→ **About this exercise**
The entries that follow include a run beginning at the line with "In -3.321 2.998 20.475" and ending at the line with "O -3.812 6.399 24.113"; restate that run word for word and leave the rest out.

→ **Record set**
----
La -8.89 -3.701 18.984
La -4.608 0.007 18.984
O -8.195 3.337 19.029
O -3.913 7.046 19.029
O -7.573 6.195 19.212
O -3.291 9.903 19.212
O -8.286 -5.96 19.286
O -4.004 -2.252 19.286
O -6.932 -2.454 19.463
O -2.65 1.255 19.463
La -9.695 1.573 19.515
La -5.413 5.281 19.515
O -9.608 -1.066 19.8
O -5.326 2.642 19.8
In -7.603 -0.71 20.475
In -3.321 2.998 20.475
In -8.673 4.851 20.477
In -4.391 8.559 20.477
O -5.599 -0.353 21.11
O -1.317 3.355 21.11
La -5.494 -3.031 21.392
La -1.212 0.678 21.392
O -8.289 1.043 21.48
O -4.006 4.751 21.48
O -6.897 4.573 21.653
O -2.615 8.282 21.653
O -9.752 3.495 21.76
O -5.47 7.204 21.76
O -7.018 -4.748 21.893
O -2.736 -1.04 21.893
La -6.343 2.292 21.928
La -2.061 6.001 21.928
O -7.987 -1.937 22.235
O -3.705 1.771 22.235
In -8.671 -3.85 22.863
In -4.389 -0.141 22.863
In -9.69 1.728 23.013
In -5.408 5.436 23.013
O -5.043 -2.057 23.52
O -0.76 1.651 23.52
O -6.057 0.677 23.916
O -1.775 4.386 23.916
La -8.804 4.942 23.891
La -4.522 8.65 23.891
O -9.606 -0.159 23.961
O -5.324 3.55 23.961
O -8.094 2.691 24.113
O -3.812 6.399 24.113
La -7.513 -1.113 24.444
La -3.231 2.595 24.444
O -6.883 6.124 24.384
O -2.601 9.832 24.384
O -7.371 -3.623 24.689
O -3.089 0.085 24.689
In -6.464 2.321 25.22
In -2.182 6.029 25.22
In -5.216 -3.234 25.289
In -0.935 0.475 25.289
O -7.676 -6.162 26.011
O -3.394 -2.453 26.011
O -6.116 -1.647 26.367
O -1.833 2.061 26.367
O -9.31 -1.944 26.462
O -5.028 1.765 26.462
La -8.529 -4.086 26.658
La -4.247 -0.378 26.658

The interface (32 In, 32 La, 96 O, 42 Sb and 63 Te atoms), relaxed in r2SCAN+rVV10:
265
Lattice="-2.141 11.1251 0 -8.5641 -7.4168 0 0 0 64" pbc="T T F"
Te -6.418 -3.708 6.973
Te -8.559 0 6.973
Te -4.277 0 6.973
Te -10.7 3.709 6.973
Te -6.418 3.709 6.973
Te -2.136 3.709 6.973
Te -4.277 7.417 6.973
Sb -8.56 -2.469 8.665
Sb -4.278 -2.469 8.665
Sb -6.419 1.239 8.665
Sb -2.137 1.239 8.665
Sb -8.56 4.948 8.665
Sb -4.278 4.948 8.665
Sb -2.137 8.656 8.665
Te -8.562 -4.942 10.637
Te -6.421 -1.234 10.637
Te -2.139 -1.234 10.637
Te -8.562 2.474 10.637
Te -4.28 2.474 10.637
Te -6.421 6.183 10.637
Te -2.139 6.183 10.637
Sb -6.423 -3.708 12.604
Sb -8.564 0 12.604
Sb -4.282 0 12.604
Sb 0 0 12.604
Sb -6.423 3.708 12.604
Sb -2.141 3.708 12.604
Sb -4.282 7.417 12.604
Te -8.564 -2.472 14.305
Te -4.282 -2.472 14.305
Te -6.423 1.236 14.305
Te -2.141 1.236 14.305
Te -8.564 4.944 14.305
Te -4.282 4.944 14.305
Te -2.141 8.653 14.305
Te -8.564 -4.945 17.334
Te -6.423 -1.236 17.334
Te -2.141 -1.236 17.334
Te -8.564 2.472 17.334
Te -4.282 2.472 17.334
Te -6.423 6.181 17.334
Te -2.141 6.181 17.334
Sb -6.423 -3.708 19.035
Sb -8.564 0 19.035
Sb -4.282 0 19.035
Sb 0 0 19.035
Sb -6.423 3.708 19.035
Sb -2.141 3.708 19.035
Sb -4.282 7.417 19.035
Te -8.564 -2.472 21.009
Te -4.282 -2.472 21.009
Te -6.423 1.236 21.009
Te -2.141 1.236 21.009
Te -8.564 4.944 21.009
Te -4.282 4.944 21.009
Te -2.141 8.653 21.009
Sb -8.564 -4.945 22.983
Sb -6.423 -1.236 22.983
Sb -2.141 -1.236 22.983
Sb -8.564 2.472 22.983
Sb -4.282 2.472 22.983
Sb -6.423 6.181 22.983
Sb -2.141 6.181 22.983
Te -6.423 -3.708 24.684
Te -8.564 0 24.684
Te -4.282 0 24.684
Te 0 0 24.684
Te -6.423 3.708 24.684
Te -2.141 3.708 24.684
Te -4.282 7.417 24.684
Te -8.564 -2.472 27.713
Te -4.282 -2.472 27.713
Te -6.423 1.236 27.713
Te -2.141 1.236 27.713
Te -8.564 4.944 27.713
Te -4.282 4.944 27.713
Te -2.141 8.653 27.713
Sb -8.564 -4.945 29.414
Sb -6.423 -1.236 29.414
Sb -2.141 -1.236 29.414
Sb -8.564 2.472 29.414
Sb -4.282 2.472 29.414
Sb -6.423 6.181 29.414
Sb -2.141 6.181 29.414
Te -6.416 -3.719 31.421
Te -8.562 0.009 31.357
Te -4.29 -0.01 31.387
----
→ **Response**
In -3.321 2.998 20.475
In -8.673 4.851 20.477
In -4.391 8.559 20.477
O -5.599 -0.353 21.11
O -1.317 3.355 21.11
La -5.494 -3.031 21.392
La -1.212 0.678 21.392
O -8.289 1.043 21.48
O -4.006 4.751 21.48
O -6.897 4.573 21.653
O -2.615 8.282 21.653
O -9.752 3.495 21.76
O -5.47 7.204 21.76
O -7.018 -4.748 21.893
O -2.736 -1.04 21.893
La -6.343 2.292 21.928
La -2.061 6.001 21.928
O -7.987 -1.937 22.235
O -3.705 1.771 22.235
In -8.671 -3.85 22.863
In -4.389 -0.141 22.863
In -9.69 1.728 23.013
In -5.408 5.436 23.013
O -5.043 -2.057 23.52
O -0.76 1.651 23.52
O -6.057 0.677 23.916
O -1.775 4.386 23.916
La -8.804 4.942 23.891
La -4.522 8.65 23.891
O -9.606 -0.159 23.961
O -5.324 3.55 23.961
O -8.094 2.691 24.113
O -3.812 6.399 24.113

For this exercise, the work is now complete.